Everything from the line with "Debye temperature [K]" to the last line of the material below is what to reproduce, exactly and with no other lines.

=== Collected material ===

Surrogate-model predictions

compound  symmetry  method  Debye temperature [K]
Ni3Pt5  P42/mnm  ML-r²SCAN  321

===

Written response:
compound  symmetry  method  Debye temperature [K]
Ni3Pt5  P42/mnm  ML-r²SCAN  321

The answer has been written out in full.